Only lines holding "Pmmn" are wanted; copy each of them from the records below.

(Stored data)
◆ ◆ ◆ ◆

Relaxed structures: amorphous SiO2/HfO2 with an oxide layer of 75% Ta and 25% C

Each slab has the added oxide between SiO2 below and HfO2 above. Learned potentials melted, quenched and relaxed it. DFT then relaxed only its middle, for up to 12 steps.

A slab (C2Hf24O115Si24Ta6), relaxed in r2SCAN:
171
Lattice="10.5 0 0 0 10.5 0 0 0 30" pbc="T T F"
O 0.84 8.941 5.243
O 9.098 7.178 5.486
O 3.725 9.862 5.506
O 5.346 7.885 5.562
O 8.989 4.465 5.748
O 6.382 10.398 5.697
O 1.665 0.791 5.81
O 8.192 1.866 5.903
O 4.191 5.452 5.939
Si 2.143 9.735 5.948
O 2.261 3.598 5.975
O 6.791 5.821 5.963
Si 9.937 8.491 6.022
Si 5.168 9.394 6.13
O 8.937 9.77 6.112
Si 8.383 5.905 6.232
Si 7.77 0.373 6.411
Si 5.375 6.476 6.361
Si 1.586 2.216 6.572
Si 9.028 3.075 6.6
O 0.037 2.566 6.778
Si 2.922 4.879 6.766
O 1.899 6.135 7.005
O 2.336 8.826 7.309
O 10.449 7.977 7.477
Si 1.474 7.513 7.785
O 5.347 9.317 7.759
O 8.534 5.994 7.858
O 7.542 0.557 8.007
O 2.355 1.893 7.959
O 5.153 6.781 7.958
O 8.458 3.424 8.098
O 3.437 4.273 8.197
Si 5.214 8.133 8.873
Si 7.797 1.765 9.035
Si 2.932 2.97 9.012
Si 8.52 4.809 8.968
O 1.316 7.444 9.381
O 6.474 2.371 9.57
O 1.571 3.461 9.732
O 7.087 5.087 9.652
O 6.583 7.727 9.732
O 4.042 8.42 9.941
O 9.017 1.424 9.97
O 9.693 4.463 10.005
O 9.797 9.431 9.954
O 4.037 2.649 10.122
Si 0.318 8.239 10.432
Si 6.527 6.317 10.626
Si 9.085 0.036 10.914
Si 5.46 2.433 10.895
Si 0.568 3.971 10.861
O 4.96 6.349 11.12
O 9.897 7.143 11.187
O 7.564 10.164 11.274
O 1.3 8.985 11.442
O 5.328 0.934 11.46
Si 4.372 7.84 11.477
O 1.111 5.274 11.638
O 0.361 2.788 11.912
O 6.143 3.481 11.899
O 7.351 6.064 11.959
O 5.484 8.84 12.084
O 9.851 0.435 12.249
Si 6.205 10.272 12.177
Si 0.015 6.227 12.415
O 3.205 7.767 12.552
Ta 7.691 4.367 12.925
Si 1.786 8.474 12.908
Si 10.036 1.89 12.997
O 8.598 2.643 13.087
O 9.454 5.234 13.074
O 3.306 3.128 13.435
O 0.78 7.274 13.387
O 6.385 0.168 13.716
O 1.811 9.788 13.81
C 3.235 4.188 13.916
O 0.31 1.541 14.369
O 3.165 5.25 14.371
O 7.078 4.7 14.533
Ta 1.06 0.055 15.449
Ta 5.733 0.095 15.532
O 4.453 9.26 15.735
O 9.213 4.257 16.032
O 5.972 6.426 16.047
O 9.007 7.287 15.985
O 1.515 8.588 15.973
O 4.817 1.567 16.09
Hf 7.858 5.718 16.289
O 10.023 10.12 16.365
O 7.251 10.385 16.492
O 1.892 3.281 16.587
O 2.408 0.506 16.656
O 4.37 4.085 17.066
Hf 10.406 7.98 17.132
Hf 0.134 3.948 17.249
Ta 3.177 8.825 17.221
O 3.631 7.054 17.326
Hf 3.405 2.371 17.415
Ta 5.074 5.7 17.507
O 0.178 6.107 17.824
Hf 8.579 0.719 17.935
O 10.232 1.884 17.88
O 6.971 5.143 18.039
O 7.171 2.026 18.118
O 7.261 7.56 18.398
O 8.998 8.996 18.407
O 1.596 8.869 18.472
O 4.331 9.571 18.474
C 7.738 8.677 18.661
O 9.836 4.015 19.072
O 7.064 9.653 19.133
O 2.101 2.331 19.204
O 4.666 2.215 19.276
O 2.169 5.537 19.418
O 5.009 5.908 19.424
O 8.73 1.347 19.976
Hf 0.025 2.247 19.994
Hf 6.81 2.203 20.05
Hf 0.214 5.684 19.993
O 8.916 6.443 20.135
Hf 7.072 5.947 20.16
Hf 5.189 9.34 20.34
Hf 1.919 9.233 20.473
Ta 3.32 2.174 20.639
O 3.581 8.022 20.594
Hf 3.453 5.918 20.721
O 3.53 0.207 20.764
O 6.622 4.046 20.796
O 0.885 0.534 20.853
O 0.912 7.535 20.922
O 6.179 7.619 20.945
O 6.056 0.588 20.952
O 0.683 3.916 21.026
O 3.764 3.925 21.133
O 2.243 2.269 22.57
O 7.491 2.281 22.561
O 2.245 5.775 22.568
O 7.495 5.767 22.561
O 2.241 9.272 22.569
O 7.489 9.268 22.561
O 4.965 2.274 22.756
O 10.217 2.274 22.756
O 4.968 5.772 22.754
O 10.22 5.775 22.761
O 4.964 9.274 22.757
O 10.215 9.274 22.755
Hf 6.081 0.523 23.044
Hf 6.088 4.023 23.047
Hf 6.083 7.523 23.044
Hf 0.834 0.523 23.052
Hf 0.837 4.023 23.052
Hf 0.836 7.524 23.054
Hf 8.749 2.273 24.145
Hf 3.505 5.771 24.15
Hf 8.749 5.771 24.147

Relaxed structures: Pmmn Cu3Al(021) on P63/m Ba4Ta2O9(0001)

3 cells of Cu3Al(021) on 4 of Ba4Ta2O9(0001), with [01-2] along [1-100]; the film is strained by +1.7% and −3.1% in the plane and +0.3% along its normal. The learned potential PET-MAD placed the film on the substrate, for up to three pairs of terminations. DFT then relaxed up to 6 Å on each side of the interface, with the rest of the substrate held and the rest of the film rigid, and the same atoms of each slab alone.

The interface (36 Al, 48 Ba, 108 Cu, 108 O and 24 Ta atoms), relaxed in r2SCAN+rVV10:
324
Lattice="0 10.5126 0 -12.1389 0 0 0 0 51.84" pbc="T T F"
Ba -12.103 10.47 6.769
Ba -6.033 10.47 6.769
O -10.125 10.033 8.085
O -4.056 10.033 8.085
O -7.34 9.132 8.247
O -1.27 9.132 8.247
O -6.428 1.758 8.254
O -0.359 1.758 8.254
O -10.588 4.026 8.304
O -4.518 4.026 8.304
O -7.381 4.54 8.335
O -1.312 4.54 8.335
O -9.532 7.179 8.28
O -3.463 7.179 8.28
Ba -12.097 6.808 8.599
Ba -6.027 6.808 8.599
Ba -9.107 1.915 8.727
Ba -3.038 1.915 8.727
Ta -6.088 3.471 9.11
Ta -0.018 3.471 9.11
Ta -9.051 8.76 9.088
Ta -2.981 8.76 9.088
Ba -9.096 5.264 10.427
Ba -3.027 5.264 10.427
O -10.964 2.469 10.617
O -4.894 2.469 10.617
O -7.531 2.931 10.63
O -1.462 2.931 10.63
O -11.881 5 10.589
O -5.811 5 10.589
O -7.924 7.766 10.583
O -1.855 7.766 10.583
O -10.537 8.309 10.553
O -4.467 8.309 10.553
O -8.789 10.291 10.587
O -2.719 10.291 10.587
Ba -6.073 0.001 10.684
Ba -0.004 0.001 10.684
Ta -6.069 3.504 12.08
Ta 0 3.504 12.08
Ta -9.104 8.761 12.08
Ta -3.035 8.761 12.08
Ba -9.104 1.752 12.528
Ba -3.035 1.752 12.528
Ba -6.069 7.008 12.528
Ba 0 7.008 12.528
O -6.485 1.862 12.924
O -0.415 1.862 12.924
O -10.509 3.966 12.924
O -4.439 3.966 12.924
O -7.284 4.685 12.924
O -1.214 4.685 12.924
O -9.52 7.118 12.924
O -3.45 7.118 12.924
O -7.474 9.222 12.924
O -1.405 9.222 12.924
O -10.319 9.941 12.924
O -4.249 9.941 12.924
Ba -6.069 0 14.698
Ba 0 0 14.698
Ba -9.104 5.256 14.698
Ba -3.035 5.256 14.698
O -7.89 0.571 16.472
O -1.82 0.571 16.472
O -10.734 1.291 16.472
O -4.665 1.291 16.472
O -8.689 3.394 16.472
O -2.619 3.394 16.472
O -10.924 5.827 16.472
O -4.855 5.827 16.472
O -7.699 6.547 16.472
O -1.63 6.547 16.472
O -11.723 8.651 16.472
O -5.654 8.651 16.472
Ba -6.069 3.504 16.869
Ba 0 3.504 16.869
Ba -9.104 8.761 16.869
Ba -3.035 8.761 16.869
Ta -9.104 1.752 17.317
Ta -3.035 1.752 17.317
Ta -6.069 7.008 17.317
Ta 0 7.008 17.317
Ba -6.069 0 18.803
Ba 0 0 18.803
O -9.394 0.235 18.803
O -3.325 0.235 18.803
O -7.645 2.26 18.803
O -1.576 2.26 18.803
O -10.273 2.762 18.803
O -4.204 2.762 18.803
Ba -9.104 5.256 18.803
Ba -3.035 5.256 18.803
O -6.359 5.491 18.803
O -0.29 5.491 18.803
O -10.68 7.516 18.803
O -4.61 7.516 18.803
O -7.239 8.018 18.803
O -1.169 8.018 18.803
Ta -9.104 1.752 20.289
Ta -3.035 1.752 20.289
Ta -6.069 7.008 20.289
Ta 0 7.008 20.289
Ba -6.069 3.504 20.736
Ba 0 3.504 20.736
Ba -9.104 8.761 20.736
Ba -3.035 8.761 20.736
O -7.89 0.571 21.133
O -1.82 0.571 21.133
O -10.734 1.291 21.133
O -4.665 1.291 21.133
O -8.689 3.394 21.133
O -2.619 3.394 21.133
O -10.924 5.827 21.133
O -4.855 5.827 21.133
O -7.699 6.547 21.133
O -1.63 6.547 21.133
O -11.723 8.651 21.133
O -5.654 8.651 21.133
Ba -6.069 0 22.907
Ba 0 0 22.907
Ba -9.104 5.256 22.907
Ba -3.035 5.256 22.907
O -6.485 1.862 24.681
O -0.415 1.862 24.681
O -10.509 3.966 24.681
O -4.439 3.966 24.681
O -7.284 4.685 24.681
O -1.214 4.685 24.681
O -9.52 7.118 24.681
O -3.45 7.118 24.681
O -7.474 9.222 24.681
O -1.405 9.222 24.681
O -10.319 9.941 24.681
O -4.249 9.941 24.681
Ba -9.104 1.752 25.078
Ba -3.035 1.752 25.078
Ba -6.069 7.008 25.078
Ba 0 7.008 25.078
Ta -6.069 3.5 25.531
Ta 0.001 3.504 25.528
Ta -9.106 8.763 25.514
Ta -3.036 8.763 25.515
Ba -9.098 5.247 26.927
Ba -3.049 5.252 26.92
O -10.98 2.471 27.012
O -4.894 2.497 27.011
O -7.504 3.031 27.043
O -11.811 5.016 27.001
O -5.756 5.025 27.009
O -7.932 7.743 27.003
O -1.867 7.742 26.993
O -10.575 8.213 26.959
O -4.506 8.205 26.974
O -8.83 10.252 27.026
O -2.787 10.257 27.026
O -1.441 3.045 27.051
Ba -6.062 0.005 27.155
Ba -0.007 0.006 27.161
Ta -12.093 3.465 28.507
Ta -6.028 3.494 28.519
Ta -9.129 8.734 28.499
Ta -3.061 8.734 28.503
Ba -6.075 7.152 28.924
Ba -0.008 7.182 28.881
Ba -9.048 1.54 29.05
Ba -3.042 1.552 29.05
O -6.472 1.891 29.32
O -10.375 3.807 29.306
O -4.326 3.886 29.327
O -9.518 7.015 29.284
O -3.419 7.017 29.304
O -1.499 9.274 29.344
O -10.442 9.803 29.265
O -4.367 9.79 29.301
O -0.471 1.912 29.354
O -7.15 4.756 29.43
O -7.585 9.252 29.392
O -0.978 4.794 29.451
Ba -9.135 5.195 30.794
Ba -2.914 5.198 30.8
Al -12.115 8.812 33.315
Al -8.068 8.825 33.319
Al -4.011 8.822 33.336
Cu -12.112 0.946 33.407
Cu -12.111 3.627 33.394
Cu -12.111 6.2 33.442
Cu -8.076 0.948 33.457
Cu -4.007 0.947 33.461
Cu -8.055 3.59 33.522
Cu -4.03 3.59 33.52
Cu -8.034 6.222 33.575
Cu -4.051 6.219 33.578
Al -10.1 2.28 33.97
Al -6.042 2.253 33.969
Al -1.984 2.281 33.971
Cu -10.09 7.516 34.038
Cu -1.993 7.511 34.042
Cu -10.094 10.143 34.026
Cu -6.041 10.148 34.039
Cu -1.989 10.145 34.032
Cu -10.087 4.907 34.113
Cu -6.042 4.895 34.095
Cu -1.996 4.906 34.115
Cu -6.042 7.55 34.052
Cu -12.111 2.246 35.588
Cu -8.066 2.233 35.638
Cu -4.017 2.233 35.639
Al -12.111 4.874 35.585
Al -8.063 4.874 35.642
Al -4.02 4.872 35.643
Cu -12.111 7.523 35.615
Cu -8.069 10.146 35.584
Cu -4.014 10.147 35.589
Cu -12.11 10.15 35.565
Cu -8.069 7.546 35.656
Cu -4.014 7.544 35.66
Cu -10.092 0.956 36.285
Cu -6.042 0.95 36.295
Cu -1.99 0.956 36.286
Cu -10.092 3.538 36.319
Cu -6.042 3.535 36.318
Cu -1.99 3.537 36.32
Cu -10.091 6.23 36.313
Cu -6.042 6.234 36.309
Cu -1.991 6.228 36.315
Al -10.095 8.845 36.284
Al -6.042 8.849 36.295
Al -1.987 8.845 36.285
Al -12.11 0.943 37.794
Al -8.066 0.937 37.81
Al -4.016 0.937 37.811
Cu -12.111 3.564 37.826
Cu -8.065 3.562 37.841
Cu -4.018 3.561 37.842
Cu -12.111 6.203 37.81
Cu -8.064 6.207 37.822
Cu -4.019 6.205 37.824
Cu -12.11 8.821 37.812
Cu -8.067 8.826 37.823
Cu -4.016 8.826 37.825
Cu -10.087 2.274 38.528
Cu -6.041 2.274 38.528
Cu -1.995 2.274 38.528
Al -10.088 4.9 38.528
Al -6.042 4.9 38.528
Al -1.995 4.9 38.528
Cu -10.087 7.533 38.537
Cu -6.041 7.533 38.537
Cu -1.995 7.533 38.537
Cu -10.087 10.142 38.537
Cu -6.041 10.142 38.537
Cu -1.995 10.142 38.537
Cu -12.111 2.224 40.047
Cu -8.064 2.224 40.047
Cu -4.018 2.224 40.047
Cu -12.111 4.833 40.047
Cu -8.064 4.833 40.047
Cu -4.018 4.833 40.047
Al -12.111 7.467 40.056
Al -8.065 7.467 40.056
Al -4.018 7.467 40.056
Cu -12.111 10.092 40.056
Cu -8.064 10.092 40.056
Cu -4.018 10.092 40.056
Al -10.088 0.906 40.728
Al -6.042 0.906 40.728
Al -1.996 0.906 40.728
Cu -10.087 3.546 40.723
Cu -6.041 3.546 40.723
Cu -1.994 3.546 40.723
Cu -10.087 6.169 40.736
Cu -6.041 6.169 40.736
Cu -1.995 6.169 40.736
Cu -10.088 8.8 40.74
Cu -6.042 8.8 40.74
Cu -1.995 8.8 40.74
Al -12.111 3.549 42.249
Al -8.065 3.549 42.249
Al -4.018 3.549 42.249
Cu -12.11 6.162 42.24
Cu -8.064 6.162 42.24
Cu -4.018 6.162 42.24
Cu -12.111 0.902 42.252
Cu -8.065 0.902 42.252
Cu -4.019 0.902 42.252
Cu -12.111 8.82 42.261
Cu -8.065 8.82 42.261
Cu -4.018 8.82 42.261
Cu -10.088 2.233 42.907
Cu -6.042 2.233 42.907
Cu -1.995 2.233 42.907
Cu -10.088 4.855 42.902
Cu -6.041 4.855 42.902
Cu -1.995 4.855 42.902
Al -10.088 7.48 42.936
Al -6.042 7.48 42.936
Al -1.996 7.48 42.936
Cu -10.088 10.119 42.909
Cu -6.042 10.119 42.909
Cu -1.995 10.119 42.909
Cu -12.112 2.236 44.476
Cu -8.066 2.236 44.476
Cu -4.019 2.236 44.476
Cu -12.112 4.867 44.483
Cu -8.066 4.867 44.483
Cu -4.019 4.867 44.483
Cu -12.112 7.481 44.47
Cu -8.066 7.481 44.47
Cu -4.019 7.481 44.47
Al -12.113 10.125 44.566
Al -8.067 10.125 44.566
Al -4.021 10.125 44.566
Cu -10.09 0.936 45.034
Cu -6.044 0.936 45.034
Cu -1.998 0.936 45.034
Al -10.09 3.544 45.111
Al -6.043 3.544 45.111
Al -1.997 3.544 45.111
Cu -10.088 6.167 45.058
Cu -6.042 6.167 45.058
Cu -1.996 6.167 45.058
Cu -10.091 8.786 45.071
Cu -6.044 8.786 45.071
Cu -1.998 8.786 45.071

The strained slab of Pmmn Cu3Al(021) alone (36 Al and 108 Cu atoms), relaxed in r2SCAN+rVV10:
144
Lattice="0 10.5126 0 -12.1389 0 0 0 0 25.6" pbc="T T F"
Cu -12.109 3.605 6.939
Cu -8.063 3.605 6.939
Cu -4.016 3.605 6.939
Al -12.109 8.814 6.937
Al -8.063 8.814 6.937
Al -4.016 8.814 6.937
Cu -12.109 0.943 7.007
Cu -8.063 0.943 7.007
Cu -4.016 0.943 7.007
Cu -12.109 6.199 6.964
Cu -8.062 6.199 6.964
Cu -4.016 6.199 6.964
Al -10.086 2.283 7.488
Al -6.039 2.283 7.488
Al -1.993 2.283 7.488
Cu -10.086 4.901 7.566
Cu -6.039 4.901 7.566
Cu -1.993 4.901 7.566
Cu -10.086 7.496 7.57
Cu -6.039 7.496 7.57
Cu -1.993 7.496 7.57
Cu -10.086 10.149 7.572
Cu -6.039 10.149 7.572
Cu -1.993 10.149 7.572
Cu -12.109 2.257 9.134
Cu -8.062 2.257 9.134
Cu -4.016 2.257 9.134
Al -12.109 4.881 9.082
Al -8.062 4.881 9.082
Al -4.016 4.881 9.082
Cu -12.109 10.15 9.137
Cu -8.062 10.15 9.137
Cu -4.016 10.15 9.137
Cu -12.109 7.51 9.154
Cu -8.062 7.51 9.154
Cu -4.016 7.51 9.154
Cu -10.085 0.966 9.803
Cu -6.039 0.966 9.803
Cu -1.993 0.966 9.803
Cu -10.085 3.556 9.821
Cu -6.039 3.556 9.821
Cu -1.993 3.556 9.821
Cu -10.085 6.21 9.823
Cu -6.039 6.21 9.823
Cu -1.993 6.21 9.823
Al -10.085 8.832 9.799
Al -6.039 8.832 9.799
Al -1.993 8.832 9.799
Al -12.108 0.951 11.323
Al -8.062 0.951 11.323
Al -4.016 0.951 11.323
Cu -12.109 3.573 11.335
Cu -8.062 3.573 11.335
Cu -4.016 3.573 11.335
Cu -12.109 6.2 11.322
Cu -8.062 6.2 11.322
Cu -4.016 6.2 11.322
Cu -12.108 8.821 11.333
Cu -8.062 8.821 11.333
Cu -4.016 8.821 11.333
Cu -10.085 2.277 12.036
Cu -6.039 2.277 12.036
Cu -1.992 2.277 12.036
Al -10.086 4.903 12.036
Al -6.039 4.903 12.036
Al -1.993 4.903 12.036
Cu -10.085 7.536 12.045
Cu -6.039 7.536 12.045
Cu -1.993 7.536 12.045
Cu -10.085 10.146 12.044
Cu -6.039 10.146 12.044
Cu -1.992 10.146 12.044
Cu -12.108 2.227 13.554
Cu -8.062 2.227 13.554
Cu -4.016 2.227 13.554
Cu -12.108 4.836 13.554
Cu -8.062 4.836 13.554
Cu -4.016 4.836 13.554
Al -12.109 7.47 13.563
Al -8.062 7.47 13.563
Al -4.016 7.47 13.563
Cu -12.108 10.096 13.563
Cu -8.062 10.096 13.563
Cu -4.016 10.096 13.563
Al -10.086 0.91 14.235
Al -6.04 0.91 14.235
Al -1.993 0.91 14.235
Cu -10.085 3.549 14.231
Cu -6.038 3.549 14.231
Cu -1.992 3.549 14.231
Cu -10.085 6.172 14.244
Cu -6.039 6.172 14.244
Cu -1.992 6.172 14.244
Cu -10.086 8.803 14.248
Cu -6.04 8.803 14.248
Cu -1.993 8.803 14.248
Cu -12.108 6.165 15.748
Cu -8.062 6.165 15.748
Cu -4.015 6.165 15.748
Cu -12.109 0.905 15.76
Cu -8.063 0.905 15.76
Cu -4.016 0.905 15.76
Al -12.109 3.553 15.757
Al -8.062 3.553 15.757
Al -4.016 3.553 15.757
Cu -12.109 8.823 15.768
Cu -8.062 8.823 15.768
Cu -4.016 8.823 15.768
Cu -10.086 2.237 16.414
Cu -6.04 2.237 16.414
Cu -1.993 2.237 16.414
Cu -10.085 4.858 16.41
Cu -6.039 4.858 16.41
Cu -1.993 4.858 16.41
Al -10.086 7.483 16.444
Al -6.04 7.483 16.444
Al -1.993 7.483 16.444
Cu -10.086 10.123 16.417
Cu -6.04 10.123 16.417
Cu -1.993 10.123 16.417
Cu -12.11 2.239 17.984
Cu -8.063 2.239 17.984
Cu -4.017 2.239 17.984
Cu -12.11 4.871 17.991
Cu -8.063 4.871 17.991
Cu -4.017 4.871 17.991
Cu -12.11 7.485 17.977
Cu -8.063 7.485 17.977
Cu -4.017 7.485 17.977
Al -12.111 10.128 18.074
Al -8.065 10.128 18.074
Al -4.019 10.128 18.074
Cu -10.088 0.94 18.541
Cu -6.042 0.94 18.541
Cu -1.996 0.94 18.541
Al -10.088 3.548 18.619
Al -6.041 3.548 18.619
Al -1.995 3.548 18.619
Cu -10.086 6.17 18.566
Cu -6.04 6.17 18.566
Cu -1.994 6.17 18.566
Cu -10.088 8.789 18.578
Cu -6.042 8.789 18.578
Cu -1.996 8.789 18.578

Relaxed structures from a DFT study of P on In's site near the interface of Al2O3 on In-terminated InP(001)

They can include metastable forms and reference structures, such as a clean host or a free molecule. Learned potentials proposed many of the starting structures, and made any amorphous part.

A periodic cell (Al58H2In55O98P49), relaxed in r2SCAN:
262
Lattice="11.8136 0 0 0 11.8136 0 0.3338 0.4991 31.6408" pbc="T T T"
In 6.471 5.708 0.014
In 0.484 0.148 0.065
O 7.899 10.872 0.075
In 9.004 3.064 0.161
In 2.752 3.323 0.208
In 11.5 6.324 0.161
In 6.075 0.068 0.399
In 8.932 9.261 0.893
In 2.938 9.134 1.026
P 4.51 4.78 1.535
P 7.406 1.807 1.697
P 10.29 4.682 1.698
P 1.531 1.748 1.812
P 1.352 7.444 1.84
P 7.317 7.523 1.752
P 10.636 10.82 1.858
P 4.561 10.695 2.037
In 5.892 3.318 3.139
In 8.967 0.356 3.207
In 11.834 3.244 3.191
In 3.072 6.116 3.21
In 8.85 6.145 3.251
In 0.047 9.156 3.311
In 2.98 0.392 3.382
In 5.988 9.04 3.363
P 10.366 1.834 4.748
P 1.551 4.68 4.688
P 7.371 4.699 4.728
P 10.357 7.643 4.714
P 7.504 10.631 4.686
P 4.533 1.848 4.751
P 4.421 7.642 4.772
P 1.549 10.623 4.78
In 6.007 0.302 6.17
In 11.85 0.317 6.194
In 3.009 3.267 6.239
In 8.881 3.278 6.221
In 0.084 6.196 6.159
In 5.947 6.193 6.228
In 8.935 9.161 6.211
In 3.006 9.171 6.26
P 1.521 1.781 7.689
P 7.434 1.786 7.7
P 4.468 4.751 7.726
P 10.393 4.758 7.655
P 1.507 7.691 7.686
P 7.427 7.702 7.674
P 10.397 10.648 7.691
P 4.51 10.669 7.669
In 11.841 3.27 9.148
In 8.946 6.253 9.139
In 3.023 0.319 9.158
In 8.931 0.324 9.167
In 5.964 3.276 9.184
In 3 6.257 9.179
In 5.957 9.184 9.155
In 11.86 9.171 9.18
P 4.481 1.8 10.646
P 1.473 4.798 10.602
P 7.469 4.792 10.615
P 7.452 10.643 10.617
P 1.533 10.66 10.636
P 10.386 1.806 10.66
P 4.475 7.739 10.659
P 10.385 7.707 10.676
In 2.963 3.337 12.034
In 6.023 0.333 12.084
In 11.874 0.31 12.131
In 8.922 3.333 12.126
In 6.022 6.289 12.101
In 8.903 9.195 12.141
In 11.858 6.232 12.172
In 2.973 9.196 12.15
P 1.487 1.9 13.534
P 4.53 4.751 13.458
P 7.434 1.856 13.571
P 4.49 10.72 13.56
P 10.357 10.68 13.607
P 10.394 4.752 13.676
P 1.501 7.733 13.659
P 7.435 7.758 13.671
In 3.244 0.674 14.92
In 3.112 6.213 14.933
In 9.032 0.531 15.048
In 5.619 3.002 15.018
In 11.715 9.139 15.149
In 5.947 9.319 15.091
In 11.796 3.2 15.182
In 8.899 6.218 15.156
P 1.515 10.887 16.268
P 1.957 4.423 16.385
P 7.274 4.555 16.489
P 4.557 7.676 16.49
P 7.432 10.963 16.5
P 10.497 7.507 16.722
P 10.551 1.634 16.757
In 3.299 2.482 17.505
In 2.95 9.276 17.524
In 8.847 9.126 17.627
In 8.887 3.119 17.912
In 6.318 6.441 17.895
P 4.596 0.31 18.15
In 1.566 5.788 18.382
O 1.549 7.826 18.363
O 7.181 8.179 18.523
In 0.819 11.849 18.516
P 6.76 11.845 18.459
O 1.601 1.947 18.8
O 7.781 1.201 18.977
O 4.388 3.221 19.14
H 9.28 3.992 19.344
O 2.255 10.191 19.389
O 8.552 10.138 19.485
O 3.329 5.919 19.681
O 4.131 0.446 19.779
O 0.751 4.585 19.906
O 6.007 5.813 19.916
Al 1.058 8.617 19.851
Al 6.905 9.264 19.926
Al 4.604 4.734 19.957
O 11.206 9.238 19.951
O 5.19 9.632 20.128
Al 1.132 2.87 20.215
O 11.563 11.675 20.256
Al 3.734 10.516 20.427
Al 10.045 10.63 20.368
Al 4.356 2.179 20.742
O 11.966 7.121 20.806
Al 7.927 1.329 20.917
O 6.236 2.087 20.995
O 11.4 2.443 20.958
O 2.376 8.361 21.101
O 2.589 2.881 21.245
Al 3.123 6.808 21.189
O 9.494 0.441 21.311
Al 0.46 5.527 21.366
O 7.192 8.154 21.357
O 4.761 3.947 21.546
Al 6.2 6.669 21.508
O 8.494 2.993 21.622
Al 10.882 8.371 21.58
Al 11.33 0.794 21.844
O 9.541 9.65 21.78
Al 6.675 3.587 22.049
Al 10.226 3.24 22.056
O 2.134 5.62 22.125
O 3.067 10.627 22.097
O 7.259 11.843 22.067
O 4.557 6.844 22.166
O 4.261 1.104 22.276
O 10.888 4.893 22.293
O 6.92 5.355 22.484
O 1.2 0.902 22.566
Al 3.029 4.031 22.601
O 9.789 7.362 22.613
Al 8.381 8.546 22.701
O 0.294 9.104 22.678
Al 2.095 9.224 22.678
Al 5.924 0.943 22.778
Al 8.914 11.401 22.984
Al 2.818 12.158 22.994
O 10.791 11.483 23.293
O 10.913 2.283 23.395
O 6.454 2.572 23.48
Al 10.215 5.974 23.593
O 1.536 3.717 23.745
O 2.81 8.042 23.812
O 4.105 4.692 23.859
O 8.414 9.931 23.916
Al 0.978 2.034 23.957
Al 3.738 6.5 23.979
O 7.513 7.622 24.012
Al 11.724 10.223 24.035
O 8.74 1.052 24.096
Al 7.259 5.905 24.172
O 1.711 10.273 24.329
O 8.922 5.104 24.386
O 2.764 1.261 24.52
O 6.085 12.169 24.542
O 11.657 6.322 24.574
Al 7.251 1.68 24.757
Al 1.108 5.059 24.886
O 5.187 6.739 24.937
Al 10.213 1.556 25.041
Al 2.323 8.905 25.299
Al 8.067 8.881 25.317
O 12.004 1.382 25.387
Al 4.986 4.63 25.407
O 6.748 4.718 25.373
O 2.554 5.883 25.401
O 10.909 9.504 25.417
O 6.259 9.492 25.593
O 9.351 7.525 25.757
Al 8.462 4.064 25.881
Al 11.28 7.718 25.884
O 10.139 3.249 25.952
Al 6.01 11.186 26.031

◆ ◆ ◆ ◆

#### RESULT BELOW
Relaxed structures: Pmmn Cu3Al(021) on P63/m Ba4Ta2O9(0001)
The strained slab of Pmmn Cu3Al(021) alone (36 Al and 108 Cu atoms), relaxed in r2SCAN+rVV10:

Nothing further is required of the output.